### Task brief
Find "ML-r2SCAN+rVV10 with HSE06 band edges run on chalcopyrite" and "ML-r2SCAN+rVV10 with HSE06 band edges run on tetragonal BaZrN2" in the records below. Copy the lines holding them and every line between, exactly, and no others.

[Data for this task]

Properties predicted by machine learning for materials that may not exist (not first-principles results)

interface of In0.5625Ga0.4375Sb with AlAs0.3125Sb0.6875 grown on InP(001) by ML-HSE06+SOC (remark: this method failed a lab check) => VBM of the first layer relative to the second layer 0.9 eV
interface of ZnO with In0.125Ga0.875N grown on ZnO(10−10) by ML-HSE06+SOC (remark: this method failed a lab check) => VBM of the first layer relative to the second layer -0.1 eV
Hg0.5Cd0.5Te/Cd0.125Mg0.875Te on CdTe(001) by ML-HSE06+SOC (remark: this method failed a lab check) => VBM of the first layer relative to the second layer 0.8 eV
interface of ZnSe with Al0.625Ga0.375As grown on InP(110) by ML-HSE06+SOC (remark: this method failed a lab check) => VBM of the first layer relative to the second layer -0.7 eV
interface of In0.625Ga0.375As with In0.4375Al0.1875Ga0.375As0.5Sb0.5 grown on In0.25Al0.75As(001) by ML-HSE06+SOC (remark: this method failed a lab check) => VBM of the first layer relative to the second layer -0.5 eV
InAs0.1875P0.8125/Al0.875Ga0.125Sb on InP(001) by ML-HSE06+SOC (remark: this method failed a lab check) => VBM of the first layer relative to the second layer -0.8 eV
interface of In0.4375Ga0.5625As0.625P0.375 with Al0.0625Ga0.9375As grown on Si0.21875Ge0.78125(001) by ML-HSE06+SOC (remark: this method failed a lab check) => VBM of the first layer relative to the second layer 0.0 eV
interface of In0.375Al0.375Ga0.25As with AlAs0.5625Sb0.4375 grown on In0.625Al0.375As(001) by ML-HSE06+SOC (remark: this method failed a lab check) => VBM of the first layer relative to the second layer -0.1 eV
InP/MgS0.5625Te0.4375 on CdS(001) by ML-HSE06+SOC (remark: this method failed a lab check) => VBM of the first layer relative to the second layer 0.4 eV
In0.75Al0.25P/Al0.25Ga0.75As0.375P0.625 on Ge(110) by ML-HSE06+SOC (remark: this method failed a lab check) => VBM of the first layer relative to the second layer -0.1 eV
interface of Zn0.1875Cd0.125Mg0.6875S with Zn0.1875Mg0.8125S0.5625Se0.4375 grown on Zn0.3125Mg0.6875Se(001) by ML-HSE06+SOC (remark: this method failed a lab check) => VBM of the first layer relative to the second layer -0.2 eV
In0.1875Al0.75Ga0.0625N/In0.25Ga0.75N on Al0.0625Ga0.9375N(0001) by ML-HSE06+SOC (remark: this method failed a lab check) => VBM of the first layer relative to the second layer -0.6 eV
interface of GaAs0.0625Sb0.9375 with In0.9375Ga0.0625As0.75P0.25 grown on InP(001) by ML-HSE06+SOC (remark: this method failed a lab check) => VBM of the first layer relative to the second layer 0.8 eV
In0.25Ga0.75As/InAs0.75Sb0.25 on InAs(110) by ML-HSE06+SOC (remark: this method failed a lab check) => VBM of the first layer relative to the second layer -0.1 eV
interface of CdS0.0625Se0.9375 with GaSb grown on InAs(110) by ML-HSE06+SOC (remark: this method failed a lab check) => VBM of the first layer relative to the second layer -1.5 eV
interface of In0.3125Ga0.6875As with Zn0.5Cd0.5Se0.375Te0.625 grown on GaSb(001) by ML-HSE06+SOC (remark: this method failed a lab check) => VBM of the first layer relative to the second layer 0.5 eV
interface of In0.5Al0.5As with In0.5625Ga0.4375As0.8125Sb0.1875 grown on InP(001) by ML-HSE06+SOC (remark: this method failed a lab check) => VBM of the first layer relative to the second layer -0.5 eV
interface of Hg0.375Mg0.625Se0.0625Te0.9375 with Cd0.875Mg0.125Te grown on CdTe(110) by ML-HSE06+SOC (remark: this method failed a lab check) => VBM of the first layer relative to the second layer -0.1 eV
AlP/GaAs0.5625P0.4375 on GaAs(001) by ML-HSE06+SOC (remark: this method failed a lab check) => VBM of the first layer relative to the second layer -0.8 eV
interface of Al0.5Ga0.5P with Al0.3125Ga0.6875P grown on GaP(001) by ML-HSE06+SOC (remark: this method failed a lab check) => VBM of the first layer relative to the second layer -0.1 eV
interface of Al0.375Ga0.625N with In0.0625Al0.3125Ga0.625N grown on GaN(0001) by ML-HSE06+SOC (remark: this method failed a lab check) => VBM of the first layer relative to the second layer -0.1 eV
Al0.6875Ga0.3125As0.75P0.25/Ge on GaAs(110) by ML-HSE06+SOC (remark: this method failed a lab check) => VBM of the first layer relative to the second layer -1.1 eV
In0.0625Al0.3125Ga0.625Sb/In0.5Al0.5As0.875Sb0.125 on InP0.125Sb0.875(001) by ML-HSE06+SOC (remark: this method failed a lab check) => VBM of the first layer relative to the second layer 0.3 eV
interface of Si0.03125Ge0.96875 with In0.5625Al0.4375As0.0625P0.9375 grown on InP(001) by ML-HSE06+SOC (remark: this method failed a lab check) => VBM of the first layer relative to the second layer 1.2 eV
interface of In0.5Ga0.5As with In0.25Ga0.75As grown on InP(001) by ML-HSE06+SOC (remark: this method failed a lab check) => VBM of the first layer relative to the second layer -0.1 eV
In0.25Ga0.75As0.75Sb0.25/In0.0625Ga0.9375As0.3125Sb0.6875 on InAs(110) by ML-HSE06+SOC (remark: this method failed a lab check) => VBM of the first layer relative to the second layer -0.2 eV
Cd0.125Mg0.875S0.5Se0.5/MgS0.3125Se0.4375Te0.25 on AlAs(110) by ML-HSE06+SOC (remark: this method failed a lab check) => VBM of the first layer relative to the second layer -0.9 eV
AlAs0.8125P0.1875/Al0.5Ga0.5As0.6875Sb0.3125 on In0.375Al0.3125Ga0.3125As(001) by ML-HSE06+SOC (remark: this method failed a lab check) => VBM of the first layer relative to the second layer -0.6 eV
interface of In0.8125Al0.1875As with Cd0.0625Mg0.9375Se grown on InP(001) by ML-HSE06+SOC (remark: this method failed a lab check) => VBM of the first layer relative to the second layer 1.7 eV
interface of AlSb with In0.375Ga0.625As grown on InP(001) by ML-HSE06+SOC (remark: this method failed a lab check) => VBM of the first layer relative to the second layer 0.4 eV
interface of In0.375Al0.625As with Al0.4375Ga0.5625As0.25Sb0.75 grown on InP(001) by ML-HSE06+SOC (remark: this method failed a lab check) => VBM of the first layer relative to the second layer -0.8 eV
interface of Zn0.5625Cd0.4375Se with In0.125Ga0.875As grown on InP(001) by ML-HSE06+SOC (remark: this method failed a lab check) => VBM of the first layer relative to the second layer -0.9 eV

[/Data for this task]
[Data for this task]

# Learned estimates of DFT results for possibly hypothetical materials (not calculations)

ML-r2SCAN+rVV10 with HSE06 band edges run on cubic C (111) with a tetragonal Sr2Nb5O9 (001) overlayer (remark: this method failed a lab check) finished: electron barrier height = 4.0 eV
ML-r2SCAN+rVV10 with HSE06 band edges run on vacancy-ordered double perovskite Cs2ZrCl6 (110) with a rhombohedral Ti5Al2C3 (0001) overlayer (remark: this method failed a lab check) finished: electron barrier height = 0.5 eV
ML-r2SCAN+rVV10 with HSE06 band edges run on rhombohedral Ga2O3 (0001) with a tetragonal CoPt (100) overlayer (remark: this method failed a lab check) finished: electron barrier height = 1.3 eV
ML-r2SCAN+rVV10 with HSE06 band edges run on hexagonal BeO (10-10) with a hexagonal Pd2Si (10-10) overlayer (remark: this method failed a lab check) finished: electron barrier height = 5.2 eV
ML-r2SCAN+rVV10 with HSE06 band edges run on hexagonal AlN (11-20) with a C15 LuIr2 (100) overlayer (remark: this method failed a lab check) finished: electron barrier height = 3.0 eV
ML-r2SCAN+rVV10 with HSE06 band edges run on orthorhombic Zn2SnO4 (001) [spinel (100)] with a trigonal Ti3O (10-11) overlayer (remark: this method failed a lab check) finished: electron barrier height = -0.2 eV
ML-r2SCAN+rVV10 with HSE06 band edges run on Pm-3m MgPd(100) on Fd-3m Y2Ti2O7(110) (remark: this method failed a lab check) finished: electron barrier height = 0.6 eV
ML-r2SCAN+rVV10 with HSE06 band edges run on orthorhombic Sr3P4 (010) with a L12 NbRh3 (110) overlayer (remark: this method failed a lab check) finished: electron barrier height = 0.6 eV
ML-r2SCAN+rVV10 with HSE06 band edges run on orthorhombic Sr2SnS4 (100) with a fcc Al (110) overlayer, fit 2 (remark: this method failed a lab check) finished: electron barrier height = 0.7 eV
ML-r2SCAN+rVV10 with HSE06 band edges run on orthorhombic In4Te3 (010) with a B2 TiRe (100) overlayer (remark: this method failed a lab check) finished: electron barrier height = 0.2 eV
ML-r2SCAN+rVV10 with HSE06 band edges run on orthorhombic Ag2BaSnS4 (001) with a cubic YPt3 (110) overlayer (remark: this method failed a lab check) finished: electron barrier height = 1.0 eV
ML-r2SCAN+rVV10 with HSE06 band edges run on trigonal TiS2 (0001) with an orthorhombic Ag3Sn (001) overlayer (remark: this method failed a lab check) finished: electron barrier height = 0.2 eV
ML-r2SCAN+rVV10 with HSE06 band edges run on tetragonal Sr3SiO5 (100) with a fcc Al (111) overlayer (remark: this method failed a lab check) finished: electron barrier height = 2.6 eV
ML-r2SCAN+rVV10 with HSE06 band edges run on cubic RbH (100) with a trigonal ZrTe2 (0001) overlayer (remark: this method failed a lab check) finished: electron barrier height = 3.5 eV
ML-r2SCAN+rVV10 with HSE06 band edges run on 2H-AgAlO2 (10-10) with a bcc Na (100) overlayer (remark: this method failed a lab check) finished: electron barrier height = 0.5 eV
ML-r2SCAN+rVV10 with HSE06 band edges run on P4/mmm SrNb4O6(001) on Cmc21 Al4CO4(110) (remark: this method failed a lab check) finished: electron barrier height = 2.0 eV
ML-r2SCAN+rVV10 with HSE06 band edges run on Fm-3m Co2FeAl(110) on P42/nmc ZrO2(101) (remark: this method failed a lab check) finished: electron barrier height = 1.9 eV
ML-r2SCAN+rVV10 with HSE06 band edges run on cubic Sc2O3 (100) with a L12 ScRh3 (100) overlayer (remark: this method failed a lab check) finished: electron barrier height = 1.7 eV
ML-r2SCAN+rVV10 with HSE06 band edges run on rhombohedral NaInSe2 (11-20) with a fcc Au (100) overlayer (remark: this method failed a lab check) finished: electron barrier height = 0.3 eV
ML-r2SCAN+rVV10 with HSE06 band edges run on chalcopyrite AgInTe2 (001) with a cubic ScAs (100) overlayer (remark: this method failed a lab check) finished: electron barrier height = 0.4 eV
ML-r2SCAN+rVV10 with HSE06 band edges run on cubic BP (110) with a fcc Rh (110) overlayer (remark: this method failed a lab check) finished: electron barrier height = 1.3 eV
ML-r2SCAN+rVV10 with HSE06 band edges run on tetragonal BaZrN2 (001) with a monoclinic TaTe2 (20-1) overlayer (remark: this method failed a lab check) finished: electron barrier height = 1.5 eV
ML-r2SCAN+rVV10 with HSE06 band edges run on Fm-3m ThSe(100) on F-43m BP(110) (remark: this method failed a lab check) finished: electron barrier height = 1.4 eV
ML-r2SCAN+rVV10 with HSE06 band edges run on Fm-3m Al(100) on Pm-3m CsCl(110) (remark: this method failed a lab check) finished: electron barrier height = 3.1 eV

[/Data for this task]

### Your solution
ML-r2SCAN+rVV10 with HSE06 band edges run on chalcopyrite AgInTe2 (001) with a cubic ScAs (100) overlayer (remark: this method failed a lab check) finished: electron barrier height = 0.4 eV
ML-r2SCAN+rVV10 with HSE06 band edges run on cubic BP (110) with a fcc Rh (110) overlayer (remark: this method failed a lab check) finished: electron barrier height = 1.3 eV
ML-r2SCAN+rVV10 with HSE06 band edges run on tetragonal BaZrN2 (001) with a monoclinic TaTe2 (20-1) overlayer (remark: this method failed a lab check) finished: electron barrier height = 1.5 eV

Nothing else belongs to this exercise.